#### [ASSIGNED TASK]
Check every line in the records below for the word "amorphous" and report how many have it, nothing more.

(Dataset entries)
-*-

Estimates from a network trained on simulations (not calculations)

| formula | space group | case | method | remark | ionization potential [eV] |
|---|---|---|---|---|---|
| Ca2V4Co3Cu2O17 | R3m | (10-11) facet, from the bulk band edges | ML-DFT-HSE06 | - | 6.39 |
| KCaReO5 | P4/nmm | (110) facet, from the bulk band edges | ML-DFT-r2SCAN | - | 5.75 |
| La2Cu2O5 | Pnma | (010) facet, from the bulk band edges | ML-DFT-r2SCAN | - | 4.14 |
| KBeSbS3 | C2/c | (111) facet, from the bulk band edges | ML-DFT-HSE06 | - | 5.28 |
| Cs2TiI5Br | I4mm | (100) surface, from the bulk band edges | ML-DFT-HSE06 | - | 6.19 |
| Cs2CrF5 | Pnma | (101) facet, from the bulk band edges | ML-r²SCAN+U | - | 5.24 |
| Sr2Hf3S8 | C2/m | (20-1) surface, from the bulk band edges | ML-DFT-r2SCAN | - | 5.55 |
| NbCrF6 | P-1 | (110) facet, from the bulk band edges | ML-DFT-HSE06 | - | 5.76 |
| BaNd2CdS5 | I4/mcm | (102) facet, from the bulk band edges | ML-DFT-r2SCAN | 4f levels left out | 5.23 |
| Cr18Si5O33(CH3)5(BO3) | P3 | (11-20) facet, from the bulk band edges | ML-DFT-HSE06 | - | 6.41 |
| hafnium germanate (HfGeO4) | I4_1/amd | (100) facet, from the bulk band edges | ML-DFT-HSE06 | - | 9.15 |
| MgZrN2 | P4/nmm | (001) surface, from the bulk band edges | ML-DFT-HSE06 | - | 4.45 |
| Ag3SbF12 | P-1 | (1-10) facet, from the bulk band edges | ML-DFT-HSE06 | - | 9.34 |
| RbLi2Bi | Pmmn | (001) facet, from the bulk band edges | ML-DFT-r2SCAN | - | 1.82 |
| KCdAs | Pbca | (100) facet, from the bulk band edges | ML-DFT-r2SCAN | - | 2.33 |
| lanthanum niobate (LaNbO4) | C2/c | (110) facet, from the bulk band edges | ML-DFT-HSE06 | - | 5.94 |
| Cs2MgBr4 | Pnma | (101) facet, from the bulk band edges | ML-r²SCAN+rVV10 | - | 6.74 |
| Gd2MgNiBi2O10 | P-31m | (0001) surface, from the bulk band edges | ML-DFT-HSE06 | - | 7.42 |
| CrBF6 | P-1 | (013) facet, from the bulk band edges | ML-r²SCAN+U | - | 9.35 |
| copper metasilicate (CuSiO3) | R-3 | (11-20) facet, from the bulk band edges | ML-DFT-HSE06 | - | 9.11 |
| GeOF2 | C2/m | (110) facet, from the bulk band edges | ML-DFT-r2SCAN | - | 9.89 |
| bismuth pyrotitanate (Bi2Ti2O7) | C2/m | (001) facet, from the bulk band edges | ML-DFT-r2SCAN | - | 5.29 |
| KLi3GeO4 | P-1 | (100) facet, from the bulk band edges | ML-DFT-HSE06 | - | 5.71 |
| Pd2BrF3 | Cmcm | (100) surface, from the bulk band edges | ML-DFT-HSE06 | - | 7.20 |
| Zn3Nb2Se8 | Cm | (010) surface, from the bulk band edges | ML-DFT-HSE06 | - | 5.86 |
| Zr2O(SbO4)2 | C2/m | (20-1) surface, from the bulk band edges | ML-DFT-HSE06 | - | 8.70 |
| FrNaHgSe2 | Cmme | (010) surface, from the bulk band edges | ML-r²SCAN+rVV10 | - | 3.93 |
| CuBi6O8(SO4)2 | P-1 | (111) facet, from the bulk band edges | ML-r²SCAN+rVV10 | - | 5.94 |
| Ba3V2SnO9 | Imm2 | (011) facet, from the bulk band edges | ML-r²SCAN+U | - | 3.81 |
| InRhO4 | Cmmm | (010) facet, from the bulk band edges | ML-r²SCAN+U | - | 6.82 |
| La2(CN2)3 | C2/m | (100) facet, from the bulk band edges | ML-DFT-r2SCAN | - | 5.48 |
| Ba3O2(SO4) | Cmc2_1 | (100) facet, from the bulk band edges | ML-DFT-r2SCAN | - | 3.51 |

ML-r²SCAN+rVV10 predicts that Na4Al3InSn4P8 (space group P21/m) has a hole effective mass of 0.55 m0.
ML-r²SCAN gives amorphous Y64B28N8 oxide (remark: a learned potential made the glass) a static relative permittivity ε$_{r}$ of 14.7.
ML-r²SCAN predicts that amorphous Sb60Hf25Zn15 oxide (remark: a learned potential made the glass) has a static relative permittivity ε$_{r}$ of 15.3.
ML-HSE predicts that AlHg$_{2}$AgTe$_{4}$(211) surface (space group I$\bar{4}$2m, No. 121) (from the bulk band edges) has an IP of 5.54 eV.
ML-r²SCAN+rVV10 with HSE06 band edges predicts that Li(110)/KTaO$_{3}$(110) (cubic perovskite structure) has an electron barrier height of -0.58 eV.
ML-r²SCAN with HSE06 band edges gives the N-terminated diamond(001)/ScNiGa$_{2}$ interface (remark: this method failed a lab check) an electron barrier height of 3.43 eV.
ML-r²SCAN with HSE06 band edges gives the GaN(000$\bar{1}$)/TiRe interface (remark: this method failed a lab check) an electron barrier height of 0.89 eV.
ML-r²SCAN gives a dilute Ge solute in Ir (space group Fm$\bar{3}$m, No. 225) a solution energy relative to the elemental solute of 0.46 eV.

-*-

#### [ANSWER AREA]
2